__INSTRUCTIONS TO FOLLOW__
Where in the data below does the word "Scuseria" appear? Copy each line that holds it.

__INFORMATION SHOWN__
* W5Ir2B14 [Cmcm], (130) surface: ML-RPBE Ead of H using RPBE -0.76 eV
* niobium indium carbide (Nb2InC) [#194], (10-12) slab: ML-RPBE Ead of H using RPBE -0.83 eV
* silver zinc scandium telluride (AgZn2ScTe4) [#121], (102) slab: an ML model of the study of adsorption in HSE06+D4 (starting from r²SCAN+rVV10's structures) adsorption energy ΔE_O calculated with HSE06+D4 0.67 eV
* titanium niobium boride (TiNbB2) [#63], (100) slab: ML-RPBE Ead of H using RPBE -0.99 eV
* Cu3Ge3N2P(11-23) slab [#160]: ML-r²SCAN hydrogen adsorption energy calculated with the r²SCAN functional -0.68 eV
* intermetallic CaMn4Be(11-22) slab [#191]: ML-r²SCAN fluorine adsorption energy calculated with the r²SCAN functional -2.47 eV
* potassium yttrium hafnium oxide (KYHfO4) [#113], (001) slab: an ML model of the study of adsorption in HSE06+D4 (starting from r²SCAN's structures) energy of adsorption of H2O from the D4-corrected HSE06 hybrid functional -0.87 eV
* intermetallic Nb4AuCo(001) slab [#65]: ML-r²SCAN hydrogen adsorption energy calculated with the r²SCAN functional -0.87 eV
* AlBi5KNiTm(110) slab [#2]: an ML model of the study of adsorption in HSE06+D4 (starting from r²SCAN's structures) adsorption energy ΔE_O calculated with HSE06+D4 -0.75 eV
* Mo10O26RbSi3(0001) slab [#174]: an ML model of the study of adsorption in HSE06 (starting from r²SCAN's structures) energy of adsorption of CO from the Heyd–Scuseria–Ernzerhof (HSE06) functional -0.21 eV
* Ga2HfK2O6(0001) slab [#166]: an ML model of the study of adsorption in HSE06 (starting from r²SCAN's structures) energy of adsorption of OH from the Heyd–Scuseria–Ernzerhof (HSE06) functional 2.07 eV
* indium bismuth nitride (In3BiN4) [#31], (110) slab: ML-RPBE Ead of N using RPBE 1.64 eV
* Chevrel-phase Mo3Se4(0001) slab: an ML model of the study of adsorption in HSE06 (starting from r²SCAN+rVV10's structures) energy of adsorption of CO from the Heyd–Scuseria–Ernzerhof (HSE06) functional -1.02 eV
* zirconium platinum silicide (Zr3Pt7Si4) [#12], (112) slab: ML-RPBE Ead of S using RPBE -1.68 eV
* ScCa8Al4 [I4/mmm], (100) surface: ML-RPBE Ead of F using RPBE -2.91 eV
* Li2O8ScTi2Y(010) slab [#19]: an ML model of the study of adsorption in HSE06 (starting from r²SCAN's structures) energy of adsorption of NH3 from the Heyd–Scuseria–Ernzerhof (HSE06) functional -1.13 eV
* intermetallic Sr3Ca2(012) slab [#11]: ML-r²SCAN r2SCAN-calculated adsorption energy E_ads for COOH -2.67 eV
* CoSb [Pm-3m], (110) surface: an ML model of the study of adsorption in HSE06+D4 (starting from r²SCAN's structures) energy of adsorption of CO from the D4-corrected HSE06 hybrid functional -1.49 eV
* CaTi9Ge7O33 [C2/m], (001) surface: ML-r²SCAN r2SCAN-calculated adsorption energy E_ads for H2O -1.07 eV
* intermetallic TiIrPdGa(101) slab [#119]: ML-RPBE adsorption energy of CO calculated with the RPBE functional -1.39 eV
* AgAu3Ga2 [Cmc21], (131) surface: ML-RPBE Ead of N using RPBE 1.37 eV
* MnAl24Fe7Co14Ir2 [P-3], (0001) surface: an ML model of the study of adsorption in HSE06+D4 (starting from r²SCAN's structures) adsorption energy ΔE_H calculated with HSE06+D4 -0.78 eV
* intermetallic CePd5Ir2(102) slab [#139]: ML-r²SCAN hydrogen adsorption energy calculated with the r²SCAN functional -0.85 eV
* Y2PdN2 [I4/mmm], (110) surface: ML-r²SCAN hydrogen adsorption energy calculated with the r²SCAN functional -0.75 eV
* magnesium lithium oxide (Mg2LiO3) [#164], (10-11) slab: an ML model of the study of adsorption in HSE06+D4 (starting from r²SCAN's structures) energy of adsorption of OH from the D4-corrected HSE06 hybrid functional 0.82 eV
* copper antimonide (Cu13Sb2) [#2], (113) slab: an ML model of the study of adsorption in HSE06 (starting from r²SCAN's structures) energy of adsorption of HCOO from the Heyd–Scuseria–Ernzerhof (HSE06) functional -1.15 eV
* B2N2NbTi3(11-20) slab [#156]: ML-RPBE Ead of N using RPBE -1.90 eV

__YOUR RESPONSE__
* Mo10O26RbSi3(0001) slab [#174]: an ML model of the study of adsorption in HSE06 (starting from r²SCAN's structures) energy of adsorption of CO from the Heyd–Scuseria–Ernzerhof (HSE06) functional -0.21 eV
* Ga2HfK2O6(0001) slab [#166]: an ML model of the study of adsorption in HSE06 (starting from r²SCAN's structures) energy of adsorption of OH from the Heyd–Scuseria–Ernzerhof (HSE06) functional 2.07 eV
* Chevrel-phase Mo3Se4(0001) slab: an ML model of the study of adsorption in HSE06 (starting from r²SCAN+rVV10's structures) energy of adsorption of CO from the Heyd–Scuseria–Ernzerhof (HSE06) functional -1.02 eV
* Li2O8ScTi2Y(010) slab [#19]: an ML model of the study of adsorption in HSE06 (starting from r²SCAN's structures) energy of adsorption of NH3 from the Heyd–Scuseria–Ernzerhof (HSE06) functional -1.13 eV
* copper antimonide (Cu13Sb2) [#2], (113) slab: an ML model of the study of adsorption in HSE06 (starting from r²SCAN's structures) energy of adsorption of HCOO from the Heyd–Scuseria–Ernzerhof (HSE06) functional -1.15 eV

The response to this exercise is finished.